> [Work instructions]: Pull every line holding the word "thickness" out of the data and copy it.

Collected data entries
····················

{"formula": "TaTi3C4 (tantalum titanium carbide)", "sg": "Cmmm, No. 65", "case": "neutral native C interstitial (C(i)), 32 atoms per supercell", "xc": "PBEsol+DMFT", "largest long-lived d-shell local moment in the paramagnetic state [μ_B]": 0.068, "largest instantaneous d-shell magnetic moment [μ_B]": 1.511}
{"formula": "Ti6Ni2N (titanium nickel nitride)", "sg": "C2/m, No. 12", "xc": "PBEsol+DMFT", "largest long-lived d-shell local moment in the paramagnetic state [μ_B]": 0.199, "largest instantaneous d-shell magnetic moment [μ_B]": 1.683, "mass enhancement m*/m": 1.246}
{"formula": "Zr3TiFe4H4", "sg": "Fmm2", "xc": "PBEsol+DMFT", "largest long-lived d-shell local moment in the paramagnetic state [μ_B]": 0.850, "largest instantaneous d-shell magnetic moment [μ_B]": 1.855, "mass enhancement m*/m": 2.327}
{"formula": "Ti4CoBi2 intermetallic", "sg": "I4/mcm, No. 140", "case": "(101) surface, film 6.5 angstroms in thickness", "xc": "PBEsol+DMFT", "largest long-lived d-shell local moment in the paramagnetic state [μ_B]": 0.425, "largest instantaneous d-shell magnetic moment [μ_B]": 1.738, "mass enhancement m*/m": 1.308}
{"formula": "Y6NiSiGe", "sg": "P-6, No. 174", "xc": "PBEsol+DMFT", "largest long-lived d-shell local moment in the paramagnetic state [μ_B]": 0.067, "largest instantaneous d-shell magnetic moment [μ_B]": 1.046, "mass enhancement m*/m": 1.029}
{"formula": "SrCuCrAs2 (strontium copper chromium arsenide)", "sg": "I-4m2, No. 119", "case": "Ba substituting for Sr (Ba(Sr)), 1 in every 5 substituted", "xc": "PBEsol+DMFT", "largest long-lived d-shell local moment in the paramagnetic state [μ_B]": 3.203, "largest instantaneous d-shell magnetic moment [μ_B]": 3.540}
{"formula": "Ir5Ni intermetallic", "sg": "Pm, No. 6", "xc": "PBEsol+DMFT", "largest long-lived d-shell local moment in the paramagnetic state [μ_B]": 0.169, "largest instantaneous d-shell magnetic moment [μ_B]": 1.067, "mass enhancement m*/m": 1.139}
{"formula": "MnNiP", "sg": "P4/nmm", "xc": "PBEsol+DMFT", "largest long-lived d-shell local moment in the paramagnetic state [μ_B]": 3.101, "largest instantaneous d-shell magnetic moment [μ_B]": 3.362}
{"formula": "PtNi5Se8 (platinum nickel selenide)", "sg": "I-4m2, No. 119", "case": "neutral Ni vacancy defect (v(Ni)) (4-fold site), 28 atoms per supercell", "xc": "PBEsol+DMFT", "largest long-lived d-shell local moment in the paramagnetic state [μ_B]": 0.119, "largest instantaneous d-shell magnetic moment [μ_B]": 1.089}
{"formula": "CoPtPdCu intermetallic", "sg": "P4mm, No. 99", "xc": "PBEsol+DMFT", "largest long-lived d-shell local moment in the paramagnetic state [μ_B]": 1.761, "largest instantaneous d-shell magnetic moment [μ_B]": 1.953}
{"formula": "W2CrSe4Te2", "sg": "P3m1, No. 156", "xc": "PBEsol+DMFT", "remark": "not the ground state", "largest long-lived d-shell local moment in the paramagnetic state [μ_B]": 0.294, "largest instantaneous d-shell magnetic moment [μ_B]": 2.180}
{"formula": "δ′-Ti2N", "sg": "I41/amd", "case": "(101) surface, 3.7 Å film", "xc": "PBEsol+DMFT", "largest long-lived d-shell local moment in the paramagnetic state [μ_B]": 0.459, "largest instantaneous d-shell magnetic moment [μ_B]": 1.621, "mass enhancement m*/m": 1.490}
{"formula": "Hf6VC7 (hafnium vanadium carbide)", "sg": "C2/m, No. 12", "xc": "PBEsol+DMFT", "largest long-lived d-shell local moment in the paramagnetic state [μ_B]": 0.225, "largest instantaneous d-shell magnetic moment [μ_B]": 1.744}
{"formula": "MgIrRhAl", "sg": "F-43m", "case": "(110) surface, 4.3 Å film", "xc": "PBEsol+DMFT", "largest long-lived d-shell local moment in the paramagnetic state [μ_B]": 0.132, "largest instantaneous d-shell magnetic moment [μ_B]": 1.085, "mass enhancement m*/m": 1.101}
{"formula": "PdNiGa intermetallic", "sg": "P4/nmm, No. 129", "xc": "PBEsol+DMFT", "largest long-lived d-shell local moment in the paramagnetic state [μ_B]": 0.120, "largest instantaneous d-shell magnetic moment [μ_B]": 0.986}
{"formula": "TiIrZnGa", "sg": "F-43m", "case": "(110) surface, 6.5 Å film", "xc": "PBEsol+DMFT", "largest long-lived d-shell local moment in the paramagnetic state [μ_B]": 0.278, "largest instantaneous d-shell magnetic moment [μ_B]": 1.654, "mass enhancement m*/m": 1.148}
{"formula": "Co3Si (cobalt silicide)", "sg": "I4/mmm, No. 139", "case": "Ga substituting for Si (Ga(Si)), 1 in every 8 substituted", "xc": "PBEsol+DMFT", "largest long-lived d-shell local moment in the paramagnetic state [μ_B]": 0.556, "largest instantaneous d-shell magnetic moment [μ_B]": 1.506}
{"formula": "CaCr2O6 (calcium chromium oxide)", "sg": "C2/m, No. 12", "xc": "PBEsol+DMFT", "largest long-lived d-shell local moment in the paramagnetic state [μ_B]": 0.975, "largest instantaneous d-shell magnetic moment [μ_B]": 1.800}
{"formula": "SrRu2SiP", "sg": "I4mm, No. 107", "xc": "PBEsol+DMFT", "largest long-lived d-shell local moment in the paramagnetic state [μ_B]": 0.070, "largest instantaneous d-shell magnetic moment [μ_B]": 1.405}
{"formula": "Co2NiTe6 (cobalt nickel telluride)", "sg": "P-31m, No. 162", "case": "2D sheet, 1-layer slab", "xc": "PBEsol+DMFT", "largest long-lived d-shell local moment in the paramagnetic state [μ_B]": 0.092, "largest instantaneous d-shell magnetic moment [μ_B]": 1.333, "mass enhancement m*/m": 1.165}
{"formula": "Cr2HfVN4 (chromium hafnium vanadium nitride)", "sg": "R3m, No. 160", "xc": "PBEsol+DMFT", "largest long-lived d-shell local moment in the paramagnetic state [μ_B]": 2.792, "largest instantaneous d-shell magnetic moment [μ_B]": 3.018}
{"formula": "VInF3 (vanadium indium fluoride)", "sg": "Pm-3m, No. 221", "case": "Ti substituting for vanadium (Ti(V)), 1 in every 6 substituted", "xc": "PBEsol+DMFT", "largest long-lived d-shell local moment in the paramagnetic state [μ_B]": 2.951, "largest instantaneous d-shell magnetic moment [μ_B]": 2.990}
{"formula": "Ni6Zn2N (nickel zinc nitride)", "sg": "P4/mmm, No. 123", "case": "Hg substituting for Zn (Hg(Zn)), 1 in every 8 substituted", "xc": "PBEsol+DMFT", "largest long-lived d-shell local moment in the paramagnetic state [μ_B]": 0.235, "largest instantaneous d-shell magnetic moment [μ_B]": 1.025}
{"formula": "Pt5Ni3 intermetallic", "sg": "P4/mmm, No. 123", "case": "Zn substituting for Ni (Zn(Ni)) (site 1 of 2), 8.33% Zn-doped", "xc": "PBEsol+DMFT", "largest long-lived d-shell local moment in the paramagnetic state [μ_B]": 0.340, "largest instantaneous d-shell magnetic moment [μ_B]": 1.044}
{"formula": "Nb4V3C2N5", "sg": "Imm2, No. 44", "case": "Ta substituting for Nb (Ta(Nb)) (site 3 of 4), 12.5% Ta-doped", "xc": "PBEsol+DMFT", "remark": "doubtful: the run may have ended in a false, metastable or unconverged electronic or spin state", "largest long-lived d-shell local moment in the paramagnetic state [μ_B]": 1.799, "largest instantaneous d-shell magnetic moment [μ_B]": 2.349}
{"formula": "Sc3MnAl3Si2 (scandium manganese aluminum silicide)", "sg": "P-62m, No. 189", "case": "(10-10) surface, film 5.7 angstroms in thickness", "xc": "PBEsol+DMFT", "remark": "not the ground state", "largest long-lived d-shell local moment in the paramagnetic state [μ_B]": 2.296, "largest instantaneous d-shell magnetic moment [μ_B]": 2.778}
{"formula": "CaFePN", "sg": "P4/nmm, No. 129", "xc": "PBEsol+DMFT", "largest long-lived d-shell local moment in the paramagnetic state [μ_B]": 0.158, "largest instantaneous d-shell magnetic moment [μ_B]": 1.619, "mass enhancement m*/m": 1.275}
{"formula": "ScCoH3", "sg": "Cmcm", "case": "neutral Sc vacancy, 40-atom cell", "xc": "PBEsol+DMFT", "largest long-lived d-shell local moment in the paramagnetic state [μ_B]": 0.218, "largest instantaneous d-shell magnetic moment [μ_B]": 1.380}
{"formula": "Ru4FeAl3 intermetallic", "sg": "P4/mmm, No. 123", "xc": "PBEsol+DMFT", "largest long-lived d-shell local moment in the paramagnetic state [μ_B]": 2.319, "largest instantaneous d-shell magnetic moment [μ_B]": 2.638}
{"formula": "TaV3Te8 (tantalum vanadium telluride)", "sg": "P-6m2, No. 187", "xc": "PBEsol+DMFT", "largest long-lived d-shell local moment in the paramagnetic state [μ_B]": 0.934, "largest instantaneous d-shell magnetic moment [μ_B]": 2.084}
{"formula": "Sc3Hf3MnTeSe", "sg": "P-6, No. 174", "xc": "PBEsol+DMFT", "largest long-lived d-shell local moment in the paramagnetic state [μ_B]": 0.539, "largest instantaneous d-shell magnetic moment [μ_B]": 1.976, "mass enhancement m*/m": 1.158}
{"formula": "CoNi7 intermetallic", "sg": "P-6m2, No. 187", "case": "Al substituting for Ni (Al(Ni)) (site 1 of 3), 1 in every 21 substituted", "xc": "PBEsol+DMFT", "largest long-lived d-shell local moment in the paramagnetic state [μ_B]": 1.220, "largest instantaneous d-shell magnetic moment [μ_B]": 1.741}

····················

> [Answer section]:
{"formula": "Ti4CoBi2 intermetallic", "sg": "I4/mcm, No. 140", "case": "(101) surface, film 6.5 angstroms in thickness", "xc": "PBEsol+DMFT", "largest long-lived d-shell local moment in the paramagnetic state [μ_B]": 0.425, "largest instantaneous d-shell magnetic moment [μ_B]": 1.738, "mass enhancement m*/m": 1.308}
{"formula": "Sc3MnAl3Si2 (scandium manganese aluminum silicide)", "sg": "P-62m, No. 189", "case": "(10-10) surface, film 5.7 angstroms in thickness", "xc": "PBEsol+DMFT", "remark": "not the ground state", "largest long-lived d-shell local moment in the paramagnetic state [μ_B]": 2.296, "largest instantaneous d-shell magnetic moment [μ_B]": 2.778}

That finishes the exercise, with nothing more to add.